YOUR TASK =>
Exact copies of all the entries below are expected in the answer.

Saved data entries =>
=== Section Start ===

Simulation summary

We ran EAM (force field) on Ti<sub>5</sub>Pt (P2/m, monoclinic) and found that its volume is 17 Å3/atom.

We ran DFT (PBEsol) on Ni5Al3 (Pbam) and found that its volume is 11 Å3/atom.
{"compound": "MgCdAgInS4", "space_group": "Cm", "method": "r2SCAN meta-GGA", "formation energy [eV atom⁻¹]": -0.88}
{"compound": "MoGa3", "space_group": "P42/mnm", "system": "neutral Ga vacancy defect (3-fold site), supercell of 32 atoms", "method": "r2SCAN+rVV10", "theoretical HOMO-LUMO gap [eV]": 0.000}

=== Section End ===

EXERCISE OUTPUT =>
Simulation summary

We ran EAM (force field) on Ti<sub>5</sub>Pt (P2/m, monoclinic) and found that its volume is 17 Å3/atom.

We ran DFT (PBEsol) on Ni5Al3 (Pbam) and found that its volume is 11 Å3/atom.
{"compound": "MgCdAgInS4", "space_group": "Cm", "method": "r2SCAN meta-GGA", "formation energy [eV atom⁻¹]": -0.88}
{"compound": "MoGa3", "space_group": "P42/mnm", "system": "neutral Ga vacancy defect (3-fold site), supercell of 32 atoms", "method": "r2SCAN+rVV10", "theoretical HOMO-LUMO gap [eV]": 0.000}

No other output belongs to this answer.